§ **Requirement**: Please filter the entries for the word "states" and copy every line that has it.

§ **Given entries**:
....
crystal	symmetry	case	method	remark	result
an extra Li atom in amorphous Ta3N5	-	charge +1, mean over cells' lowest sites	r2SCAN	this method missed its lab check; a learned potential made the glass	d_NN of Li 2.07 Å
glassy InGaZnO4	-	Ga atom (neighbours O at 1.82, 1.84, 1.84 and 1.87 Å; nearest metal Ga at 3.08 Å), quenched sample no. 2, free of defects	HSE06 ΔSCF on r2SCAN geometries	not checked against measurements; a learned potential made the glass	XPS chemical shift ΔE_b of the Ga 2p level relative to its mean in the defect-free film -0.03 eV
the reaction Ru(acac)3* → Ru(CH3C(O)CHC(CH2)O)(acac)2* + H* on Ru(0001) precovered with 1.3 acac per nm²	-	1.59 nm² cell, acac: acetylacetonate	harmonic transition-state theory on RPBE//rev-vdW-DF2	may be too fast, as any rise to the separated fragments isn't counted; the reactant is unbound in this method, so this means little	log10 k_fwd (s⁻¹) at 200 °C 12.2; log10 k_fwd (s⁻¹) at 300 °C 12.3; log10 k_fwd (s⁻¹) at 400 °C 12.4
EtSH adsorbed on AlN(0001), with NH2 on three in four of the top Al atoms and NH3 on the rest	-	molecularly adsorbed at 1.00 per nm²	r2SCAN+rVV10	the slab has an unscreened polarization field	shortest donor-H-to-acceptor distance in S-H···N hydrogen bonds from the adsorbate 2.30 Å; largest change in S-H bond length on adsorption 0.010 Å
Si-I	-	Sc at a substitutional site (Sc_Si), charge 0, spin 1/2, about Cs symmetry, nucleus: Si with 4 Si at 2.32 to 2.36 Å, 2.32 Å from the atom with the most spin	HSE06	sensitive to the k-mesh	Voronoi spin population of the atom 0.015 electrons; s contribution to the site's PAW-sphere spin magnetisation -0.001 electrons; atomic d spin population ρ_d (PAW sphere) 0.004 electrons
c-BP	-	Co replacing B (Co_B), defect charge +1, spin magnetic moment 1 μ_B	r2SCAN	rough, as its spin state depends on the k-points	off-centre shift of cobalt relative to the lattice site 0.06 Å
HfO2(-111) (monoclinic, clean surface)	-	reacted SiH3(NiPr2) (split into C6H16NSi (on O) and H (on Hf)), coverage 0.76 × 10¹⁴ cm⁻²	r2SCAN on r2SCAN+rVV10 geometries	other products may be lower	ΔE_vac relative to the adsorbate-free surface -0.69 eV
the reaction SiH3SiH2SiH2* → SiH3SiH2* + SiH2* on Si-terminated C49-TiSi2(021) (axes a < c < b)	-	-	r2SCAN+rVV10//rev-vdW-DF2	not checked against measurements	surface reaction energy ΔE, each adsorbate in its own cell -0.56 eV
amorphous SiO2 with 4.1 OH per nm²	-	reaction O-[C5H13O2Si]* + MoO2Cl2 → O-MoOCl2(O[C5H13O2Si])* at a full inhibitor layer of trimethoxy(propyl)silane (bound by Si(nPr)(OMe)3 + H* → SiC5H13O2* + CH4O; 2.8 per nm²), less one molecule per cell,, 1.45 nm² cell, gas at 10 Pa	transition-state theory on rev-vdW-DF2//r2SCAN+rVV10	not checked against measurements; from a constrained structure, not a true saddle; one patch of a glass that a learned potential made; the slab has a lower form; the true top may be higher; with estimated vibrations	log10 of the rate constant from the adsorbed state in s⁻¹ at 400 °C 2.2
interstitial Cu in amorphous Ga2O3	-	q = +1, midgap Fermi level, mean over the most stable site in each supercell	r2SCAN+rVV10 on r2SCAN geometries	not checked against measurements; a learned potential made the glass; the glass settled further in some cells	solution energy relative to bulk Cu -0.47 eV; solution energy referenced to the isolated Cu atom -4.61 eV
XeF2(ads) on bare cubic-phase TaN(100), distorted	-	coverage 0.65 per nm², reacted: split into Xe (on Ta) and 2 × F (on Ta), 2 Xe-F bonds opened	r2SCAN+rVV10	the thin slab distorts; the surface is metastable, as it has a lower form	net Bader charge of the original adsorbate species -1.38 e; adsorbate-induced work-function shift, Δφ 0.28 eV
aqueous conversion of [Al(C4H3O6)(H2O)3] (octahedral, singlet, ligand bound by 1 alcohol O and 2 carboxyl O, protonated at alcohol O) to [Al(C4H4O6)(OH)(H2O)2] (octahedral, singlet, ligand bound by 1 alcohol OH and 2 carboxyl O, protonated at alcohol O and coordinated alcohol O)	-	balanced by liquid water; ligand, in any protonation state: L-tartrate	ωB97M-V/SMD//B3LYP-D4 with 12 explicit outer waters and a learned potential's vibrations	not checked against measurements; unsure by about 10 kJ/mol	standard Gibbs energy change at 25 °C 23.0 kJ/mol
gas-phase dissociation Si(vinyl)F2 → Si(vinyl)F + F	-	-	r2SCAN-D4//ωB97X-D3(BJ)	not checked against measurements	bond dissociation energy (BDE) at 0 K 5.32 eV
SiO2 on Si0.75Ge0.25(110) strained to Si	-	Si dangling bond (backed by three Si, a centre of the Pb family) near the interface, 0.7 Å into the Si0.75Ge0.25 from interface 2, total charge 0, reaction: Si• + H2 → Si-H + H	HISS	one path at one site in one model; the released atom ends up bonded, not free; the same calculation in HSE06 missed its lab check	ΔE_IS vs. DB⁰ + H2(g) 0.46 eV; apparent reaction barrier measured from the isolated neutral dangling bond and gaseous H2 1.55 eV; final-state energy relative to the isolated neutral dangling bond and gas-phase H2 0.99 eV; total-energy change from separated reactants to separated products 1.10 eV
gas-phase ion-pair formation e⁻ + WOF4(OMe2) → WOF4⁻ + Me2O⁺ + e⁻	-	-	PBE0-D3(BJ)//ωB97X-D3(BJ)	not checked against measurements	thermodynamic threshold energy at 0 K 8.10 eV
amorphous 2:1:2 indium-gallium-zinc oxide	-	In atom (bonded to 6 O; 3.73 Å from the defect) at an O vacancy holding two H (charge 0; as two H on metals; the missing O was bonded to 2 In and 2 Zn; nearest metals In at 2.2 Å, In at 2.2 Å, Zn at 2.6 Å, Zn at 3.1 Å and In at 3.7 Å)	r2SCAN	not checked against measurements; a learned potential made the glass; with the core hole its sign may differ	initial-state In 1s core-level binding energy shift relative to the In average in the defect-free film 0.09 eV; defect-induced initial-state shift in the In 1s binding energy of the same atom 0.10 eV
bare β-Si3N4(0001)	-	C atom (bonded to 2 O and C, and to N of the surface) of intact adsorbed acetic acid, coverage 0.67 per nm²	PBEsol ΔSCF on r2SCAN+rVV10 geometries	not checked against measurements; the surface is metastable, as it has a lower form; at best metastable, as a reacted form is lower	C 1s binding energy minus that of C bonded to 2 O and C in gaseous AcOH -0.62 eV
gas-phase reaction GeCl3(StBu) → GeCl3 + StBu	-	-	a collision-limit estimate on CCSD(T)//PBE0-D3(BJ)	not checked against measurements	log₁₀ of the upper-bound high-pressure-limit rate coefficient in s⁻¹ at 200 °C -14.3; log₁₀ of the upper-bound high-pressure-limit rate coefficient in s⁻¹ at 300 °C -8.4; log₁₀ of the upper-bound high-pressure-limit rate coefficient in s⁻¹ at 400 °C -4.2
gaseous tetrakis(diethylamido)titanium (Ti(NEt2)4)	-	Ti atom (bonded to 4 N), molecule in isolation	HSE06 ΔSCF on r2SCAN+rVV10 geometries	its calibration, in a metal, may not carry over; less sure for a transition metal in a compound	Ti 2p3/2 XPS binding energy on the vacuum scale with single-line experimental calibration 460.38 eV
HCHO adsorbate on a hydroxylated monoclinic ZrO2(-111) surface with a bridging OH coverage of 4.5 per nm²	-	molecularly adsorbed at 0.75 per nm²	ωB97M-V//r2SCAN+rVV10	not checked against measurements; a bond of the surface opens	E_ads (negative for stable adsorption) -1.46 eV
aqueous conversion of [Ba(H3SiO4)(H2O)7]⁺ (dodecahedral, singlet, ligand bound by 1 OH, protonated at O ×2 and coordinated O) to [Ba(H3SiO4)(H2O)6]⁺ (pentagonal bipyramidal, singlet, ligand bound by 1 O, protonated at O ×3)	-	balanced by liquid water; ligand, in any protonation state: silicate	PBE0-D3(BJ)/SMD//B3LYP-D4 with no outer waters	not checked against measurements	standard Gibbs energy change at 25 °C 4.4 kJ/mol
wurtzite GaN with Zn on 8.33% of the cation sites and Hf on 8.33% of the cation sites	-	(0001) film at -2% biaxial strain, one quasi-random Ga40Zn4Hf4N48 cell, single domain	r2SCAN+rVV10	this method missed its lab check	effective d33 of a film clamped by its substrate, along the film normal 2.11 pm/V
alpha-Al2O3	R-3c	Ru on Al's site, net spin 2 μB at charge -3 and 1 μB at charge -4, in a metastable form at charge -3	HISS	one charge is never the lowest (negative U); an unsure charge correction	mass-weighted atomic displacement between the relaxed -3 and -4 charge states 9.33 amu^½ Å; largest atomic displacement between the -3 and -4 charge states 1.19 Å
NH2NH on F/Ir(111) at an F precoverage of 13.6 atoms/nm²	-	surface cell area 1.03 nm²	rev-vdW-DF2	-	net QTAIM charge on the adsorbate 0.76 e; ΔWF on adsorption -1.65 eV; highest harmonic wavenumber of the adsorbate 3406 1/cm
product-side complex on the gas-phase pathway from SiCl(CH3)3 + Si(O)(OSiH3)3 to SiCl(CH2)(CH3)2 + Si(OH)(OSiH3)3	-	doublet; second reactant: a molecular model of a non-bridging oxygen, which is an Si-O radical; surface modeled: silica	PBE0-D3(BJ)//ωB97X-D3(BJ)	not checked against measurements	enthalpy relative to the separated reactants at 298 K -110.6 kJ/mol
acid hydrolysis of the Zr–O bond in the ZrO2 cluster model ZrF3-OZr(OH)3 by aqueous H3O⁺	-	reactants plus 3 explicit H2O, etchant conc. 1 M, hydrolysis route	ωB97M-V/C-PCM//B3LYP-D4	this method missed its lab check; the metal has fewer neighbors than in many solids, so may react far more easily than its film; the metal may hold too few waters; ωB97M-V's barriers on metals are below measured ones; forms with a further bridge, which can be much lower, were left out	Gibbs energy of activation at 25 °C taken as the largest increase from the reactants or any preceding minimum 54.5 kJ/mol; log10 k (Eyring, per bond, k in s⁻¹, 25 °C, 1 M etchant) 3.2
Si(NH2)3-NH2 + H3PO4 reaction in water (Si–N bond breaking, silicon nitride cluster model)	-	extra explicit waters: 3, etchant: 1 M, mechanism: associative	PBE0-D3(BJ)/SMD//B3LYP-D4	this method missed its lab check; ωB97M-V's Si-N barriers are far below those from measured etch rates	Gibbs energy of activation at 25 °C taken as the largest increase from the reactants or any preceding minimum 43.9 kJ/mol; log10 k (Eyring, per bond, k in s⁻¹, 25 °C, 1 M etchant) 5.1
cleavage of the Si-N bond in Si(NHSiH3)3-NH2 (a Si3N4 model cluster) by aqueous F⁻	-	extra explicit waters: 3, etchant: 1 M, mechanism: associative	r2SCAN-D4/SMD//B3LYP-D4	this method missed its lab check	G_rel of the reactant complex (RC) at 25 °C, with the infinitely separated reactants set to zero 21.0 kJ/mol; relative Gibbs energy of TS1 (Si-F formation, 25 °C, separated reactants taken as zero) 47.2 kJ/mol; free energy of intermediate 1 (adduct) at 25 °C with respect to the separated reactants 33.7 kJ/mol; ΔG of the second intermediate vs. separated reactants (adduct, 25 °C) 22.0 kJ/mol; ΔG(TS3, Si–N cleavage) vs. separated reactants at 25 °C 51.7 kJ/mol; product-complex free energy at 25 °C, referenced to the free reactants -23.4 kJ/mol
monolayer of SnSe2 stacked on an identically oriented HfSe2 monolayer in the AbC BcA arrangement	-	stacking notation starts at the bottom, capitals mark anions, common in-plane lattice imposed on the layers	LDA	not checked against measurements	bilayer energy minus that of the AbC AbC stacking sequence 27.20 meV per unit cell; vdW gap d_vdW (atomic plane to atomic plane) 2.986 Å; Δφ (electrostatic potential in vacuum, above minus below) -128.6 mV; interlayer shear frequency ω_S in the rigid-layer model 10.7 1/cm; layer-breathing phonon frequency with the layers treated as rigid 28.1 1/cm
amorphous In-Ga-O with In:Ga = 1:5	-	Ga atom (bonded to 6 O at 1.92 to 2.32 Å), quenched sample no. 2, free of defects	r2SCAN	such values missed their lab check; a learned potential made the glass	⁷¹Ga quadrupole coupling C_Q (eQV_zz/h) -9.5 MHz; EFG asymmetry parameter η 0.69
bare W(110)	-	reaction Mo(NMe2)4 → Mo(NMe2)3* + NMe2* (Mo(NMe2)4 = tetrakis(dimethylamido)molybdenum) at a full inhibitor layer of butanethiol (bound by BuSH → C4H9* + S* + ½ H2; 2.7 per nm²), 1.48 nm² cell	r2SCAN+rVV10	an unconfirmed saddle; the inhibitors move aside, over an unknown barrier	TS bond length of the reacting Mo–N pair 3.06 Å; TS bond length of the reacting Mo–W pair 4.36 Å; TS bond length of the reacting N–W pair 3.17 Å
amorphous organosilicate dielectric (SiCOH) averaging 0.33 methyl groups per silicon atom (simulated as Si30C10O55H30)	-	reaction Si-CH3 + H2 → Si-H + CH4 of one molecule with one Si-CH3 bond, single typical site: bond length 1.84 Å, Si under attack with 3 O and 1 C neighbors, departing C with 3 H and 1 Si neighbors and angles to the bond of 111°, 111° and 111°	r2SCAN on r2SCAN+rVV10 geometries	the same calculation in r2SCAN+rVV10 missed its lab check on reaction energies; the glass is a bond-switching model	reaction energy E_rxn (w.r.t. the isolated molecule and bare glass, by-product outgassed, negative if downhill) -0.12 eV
....
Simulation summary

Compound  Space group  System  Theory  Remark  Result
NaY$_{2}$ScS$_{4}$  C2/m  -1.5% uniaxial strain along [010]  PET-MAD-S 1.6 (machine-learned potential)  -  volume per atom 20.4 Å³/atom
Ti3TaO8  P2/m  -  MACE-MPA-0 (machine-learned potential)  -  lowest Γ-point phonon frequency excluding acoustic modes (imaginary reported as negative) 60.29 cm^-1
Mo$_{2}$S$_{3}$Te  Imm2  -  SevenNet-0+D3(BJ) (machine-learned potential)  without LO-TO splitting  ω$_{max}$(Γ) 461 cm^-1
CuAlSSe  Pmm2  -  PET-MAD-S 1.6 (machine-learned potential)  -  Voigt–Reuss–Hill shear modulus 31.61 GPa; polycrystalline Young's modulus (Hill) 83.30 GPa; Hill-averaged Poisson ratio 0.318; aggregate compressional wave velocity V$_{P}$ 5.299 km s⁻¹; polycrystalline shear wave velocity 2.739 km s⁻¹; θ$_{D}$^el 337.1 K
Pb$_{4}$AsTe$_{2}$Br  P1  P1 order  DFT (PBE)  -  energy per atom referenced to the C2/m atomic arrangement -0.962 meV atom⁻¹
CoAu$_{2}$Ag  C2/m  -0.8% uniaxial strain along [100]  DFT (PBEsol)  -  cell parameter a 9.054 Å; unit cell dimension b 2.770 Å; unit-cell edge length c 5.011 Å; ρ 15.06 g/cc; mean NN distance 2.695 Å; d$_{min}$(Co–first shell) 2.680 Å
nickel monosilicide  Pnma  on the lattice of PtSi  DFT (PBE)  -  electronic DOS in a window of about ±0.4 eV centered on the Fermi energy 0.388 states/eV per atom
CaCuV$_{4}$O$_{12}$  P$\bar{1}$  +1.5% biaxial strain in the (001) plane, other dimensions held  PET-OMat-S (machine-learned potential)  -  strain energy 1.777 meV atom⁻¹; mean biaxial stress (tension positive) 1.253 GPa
....
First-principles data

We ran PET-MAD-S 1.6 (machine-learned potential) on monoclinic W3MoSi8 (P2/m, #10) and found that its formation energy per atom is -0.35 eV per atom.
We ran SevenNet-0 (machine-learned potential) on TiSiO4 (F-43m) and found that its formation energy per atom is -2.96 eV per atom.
....
§ **Task output**:
alpha-Al2O3	R-3c	Ru on Al's site, net spin 2 μB at charge -3 and 1 μB at charge -4, in a metastable form at charge -3	HISS	one charge is never the lowest (negative U); an unsure charge correction	mass-weighted atomic displacement between the relaxed -3 and -4 charge states 9.33 amu^½ Å; largest atomic displacement between the -3 and -4 charge states 1.19 Å
nickel monosilicide  Pnma  on the lattice of PtSi  DFT (PBE)  -  electronic DOS in a window of about ±0.4 eV centered on the Fermi energy 0.388 states/eV per atom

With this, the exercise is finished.